Go through the entries below from the first line and transcribe each one exactly, ending with the line that contains "With r2SCAN meta-GGA, we obtain for KAgO".

****

Calculated properties

With HSE06, on the structure from r2SCAN+U, we obtain for Mn3WO6 in R-3 a high-frequency dielectric constant of 4.75.
With r2SCAN meta-GGA, we obtain for KAgO in I4/mmm a high-frequency dielectric constant of 3.65, a lowest optical phonon frequency at Γ of 47 cm⁻¹ and a highest Γ-point phonon frequency including LO–TO splitting of 547 cm⁻¹.
Calculations on Ba3Ga2As4 in Pnma with HSEsol yield a high-frequency dielectric constant of 9.46, a lowest optical phonon frequency at Γ of 39 cm⁻¹ and a highest Γ-point phonon frequency including LO–TO splitting of 257 cm⁻¹.
With r2SCAN meta-GGA, we obtain for ferroelectric LiNbO3 in R3c a high-frequency dielectric constant of 4.90, a lowest optical phonon frequency at Γ of 156 cm⁻¹, a highest Γ-point phonon frequency including LO–TO splitting of 889 cm⁻¹, a lowest polar transverse optical phonon frequency ωTO of 156 cm⁻¹ and a birefringence in the static limit of 1.36. In the lab, LiNbO3 (R3c) shows an electronic permittivity of 4.5 (single crystal, at 1060 nm, square of refractive index at 1.06 um).
With r2SCAN meta-GGA, we obtain for ilmenite-type MgSnO3 a high-frequency dielectric constant of 3.57, a lowest optical phonon frequency at Γ of 160 cm⁻¹, a highest Γ-point phonon frequency including LO–TO splitting of 693 cm⁻¹, a lowest polar transverse optical phonon frequency ωTO of 297 cm⁻¹ and a birefringence in the static limit of 0.11.
With r2SCANh, we obtain for ZnIn2SnP4 in I-42m a high-frequency dielectric constant of 9.39, a lowest optical phonon frequency at Γ of 79 cm⁻¹ and a highest Γ-point phonon frequency including LO–TO splitting of 360 cm⁻¹.
With HSE06 hybrid DFT, we obtain for Nd2O2Te in I4/mmm a high-frequency dielectric constant of 6.06, a lowest optical phonon frequency at Γ of 66 cm⁻¹ and a highest Γ-point phonon frequency including LO–TO splitting of 545 cm⁻¹.
Calculations on Sr5Nb4O15 in P-3c1 with r2SCANh yield a high-frequency dielectric constant of 4.28, a lowest optical phonon frequency at Γ of 41 cm⁻¹ and a highest Γ-point phonon frequency including LO–TO splitting of 868 cm⁻¹.
Calculations on Li2FeSiO4 in Pmn21 with HSE06, on the structure from r2SCAN+U yield a high-frequency dielectric constant of 2.91.
Calculations on NaSi2N3 in Cmc21 with HSE06 hybrid DFT yield a high-frequency dielectric constant of 3.83, a lowest optical phonon frequency at Γ of 202 cm⁻¹ and a highest Γ-point phonon frequency including LO–TO splitting of 1273 cm⁻¹.
With HSEsol, we obtain for Ba4In2Te2S5 in P4/mbm a high-frequency dielectric constant of 5.79, a lowest optical phonon frequency at Γ of 50 cm⁻¹ and a highest Γ-point phonon frequency including LO–TO splitting of 366 cm⁻¹.
Calculations on chalcopyrite LiInSe2 in I-42d with r2SCAN meta-GGA yield a high-frequency dielectric constant of 5.37.
With r2SCANh, we obtain for Ba3Sn2O7 in I4/mmm a high-frequency dielectric constant of 3.92, a lowest optical phonon frequency at Γ of 74 cm⁻¹ and a highest Γ-point phonon frequency including LO–TO splitting of 701 cm⁻¹.
With r2SCANh, we obtain for double perovskite Ba2YNbO6 a high-frequency dielectric constant of 4.23, a lowest optical phonon frequency at Γ of -74 cm⁻¹ and a highest Γ-point phonon frequency including LO–TO splitting of 821 cm⁻¹.
Calculations on Dy2O2Te in I4/mmm with HSE06 hybrid DFT yield a high-frequency dielectric constant of 6.18, a lowest optical phonon frequency at Γ of 61 cm⁻¹ and a highest Γ-point phonon frequency including LO–TO splitting of 563 cm⁻¹.
Calculations on MgVO3 in Cmcm with HSE06, on the structure from r2SCAN yield a high-frequency dielectric constant of 2.99.
Calculations on ZnGeAsP in I212121 with HSEsol yield a high-frequency dielectric constant of 10.74, a lowest optical phonon frequency at Γ of 86 cm⁻¹ and a highest Γ-point phonon frequency including LO–TO splitting of 391 cm⁻¹.
Calculations on ZnO in F-43m with r2SCAN meta-GGA yield a high-frequency dielectric constant of 4.49. Experiment gives ZnO (2H, P63mc) an electronic permittivity of 3.72.
Calculations on SnNb2O6 in C2/c with HSE06 hybrid DFT yield a high-frequency dielectric constant of 5.64, a lowest optical phonon frequency at Γ of 29 cm⁻¹ and a highest Γ-point phonon frequency including LO–TO splitting of 925 cm⁻¹.
Calculations on Na2Zn2Si2O7 in Ama2 with r2SCANh yield a high-frequency dielectric constant of 2.63, a lowest optical phonon frequency at Γ of 66 cm⁻¹ and a highest Γ-point phonon frequency including LO–TO splitting of 1061 cm⁻¹.
With r2SCAN meta-GGA, we obtain for clinopyroxene MgGeO3 a high-frequency dielectric constant of 3.17, a minimum optical vibrational frequency of 120 cm⁻¹ and a highest Γ-point phonon frequency including LO–TO splitting of 900 cm⁻¹.
Calculations on spodumene (LiAlSi2O6) with HSE06 hybrid DFT yield a high-frequency dielectric constant of 2.71, a lowest optical phonon frequency at Γ of 129 cm⁻¹ and a highest Γ-point phonon frequency including LO–TO splitting of 1219 cm⁻¹.
Calculations on ordered Sn0.125Ge0.875Te in R3m with r2SCAN meta-GGA yield a high-frequency dielectric constant of 36.44.
Calculations on gurimite (Ba3V2O8) with r2SCAN meta-GGA yield a high-frequency dielectric constant of 3.68, a minimum optical vibrational frequency of 41 cm⁻¹, a highest Γ-point phonon frequency including LO–TO splitting of 935 cm⁻¹, a largest principal refractive index of 1.93 and a largest principal Born effective charge of V of 3.46 e.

****

* **Exercise response**:
Calculated properties

With HSE06, on the structure from r2SCAN+U, we obtain for Mn3WO6 in R-3 a high-frequency dielectric constant of 4.75.
With r2SCAN meta-GGA, we obtain for KAgO in I4/mmm a high-frequency dielectric constant of 3.65, a lowest optical phonon frequency at Γ of 47 cm⁻¹ and a highest Γ-point phonon frequency including LO–TO splitting of 547 cm⁻¹.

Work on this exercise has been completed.